TASK TO COMPLETE – Your task is to copy the lines of the data below from the line holding "Approximate r²SCAN partition" through the line holding "According to approximate", inclusive, exactly and with nothing added.

INPUT RECORDS –
::::::::::
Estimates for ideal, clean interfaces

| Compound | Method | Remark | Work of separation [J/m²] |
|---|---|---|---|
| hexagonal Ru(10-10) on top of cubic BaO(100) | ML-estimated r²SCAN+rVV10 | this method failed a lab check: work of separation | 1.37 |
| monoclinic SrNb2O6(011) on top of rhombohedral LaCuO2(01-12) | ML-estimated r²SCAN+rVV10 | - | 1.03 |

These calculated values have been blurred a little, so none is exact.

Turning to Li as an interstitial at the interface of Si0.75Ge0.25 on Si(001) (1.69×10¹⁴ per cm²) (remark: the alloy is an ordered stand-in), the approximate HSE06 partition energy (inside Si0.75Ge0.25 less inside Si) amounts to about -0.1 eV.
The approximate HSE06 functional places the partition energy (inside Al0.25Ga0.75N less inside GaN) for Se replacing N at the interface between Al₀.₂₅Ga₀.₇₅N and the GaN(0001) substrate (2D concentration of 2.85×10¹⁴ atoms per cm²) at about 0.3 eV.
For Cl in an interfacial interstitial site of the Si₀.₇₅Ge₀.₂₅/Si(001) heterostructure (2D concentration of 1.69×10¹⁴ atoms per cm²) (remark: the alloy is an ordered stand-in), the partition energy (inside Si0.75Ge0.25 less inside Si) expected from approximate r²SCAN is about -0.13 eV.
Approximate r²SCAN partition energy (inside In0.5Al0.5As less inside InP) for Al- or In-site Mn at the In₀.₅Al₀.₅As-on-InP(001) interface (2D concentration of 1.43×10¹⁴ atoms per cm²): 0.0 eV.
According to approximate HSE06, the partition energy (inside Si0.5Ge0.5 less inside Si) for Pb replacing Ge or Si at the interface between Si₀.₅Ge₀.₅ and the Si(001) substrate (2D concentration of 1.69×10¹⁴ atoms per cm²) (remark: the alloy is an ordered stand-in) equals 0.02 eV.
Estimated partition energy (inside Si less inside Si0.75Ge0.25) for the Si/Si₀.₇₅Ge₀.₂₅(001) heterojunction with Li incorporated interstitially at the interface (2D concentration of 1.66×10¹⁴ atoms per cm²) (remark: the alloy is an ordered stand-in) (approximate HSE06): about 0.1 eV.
::::::::::
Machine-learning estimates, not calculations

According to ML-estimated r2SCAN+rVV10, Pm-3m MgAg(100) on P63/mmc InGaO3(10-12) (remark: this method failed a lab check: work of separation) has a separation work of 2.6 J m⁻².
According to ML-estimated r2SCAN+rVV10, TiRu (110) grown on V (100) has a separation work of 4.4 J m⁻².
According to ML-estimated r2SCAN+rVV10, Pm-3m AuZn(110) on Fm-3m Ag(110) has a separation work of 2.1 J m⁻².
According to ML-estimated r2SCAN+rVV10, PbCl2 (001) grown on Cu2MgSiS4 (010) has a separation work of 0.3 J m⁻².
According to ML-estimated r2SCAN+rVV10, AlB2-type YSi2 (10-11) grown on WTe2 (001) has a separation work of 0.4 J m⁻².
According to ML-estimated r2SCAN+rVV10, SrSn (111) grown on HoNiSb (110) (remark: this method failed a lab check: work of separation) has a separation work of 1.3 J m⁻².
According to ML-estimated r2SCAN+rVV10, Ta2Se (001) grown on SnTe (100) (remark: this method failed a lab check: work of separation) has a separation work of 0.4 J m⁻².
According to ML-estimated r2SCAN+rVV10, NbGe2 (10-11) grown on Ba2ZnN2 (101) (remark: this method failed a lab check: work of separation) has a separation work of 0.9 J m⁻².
::::::::::
RESULT –
Approximate r²SCAN partition energy (inside In0.5Al0.5As less inside InP) for Al- or In-site Mn at the In₀.₅Al₀.₅As-on-InP(001) interface (2D concentration of 1.43×10¹⁴ atoms per cm²): 0.0 eV.
According to approximate HSE06, the partition energy (inside Si0.5Ge0.5 less inside Si) for Pb replacing Ge or Si at the interface between Si₀.₅Ge₀.₅ and the Si(001) substrate (2D concentration of 1.69×10¹⁴ atoms per cm²) (remark: the alloy is an ordered stand-in) equals 0.02 eV.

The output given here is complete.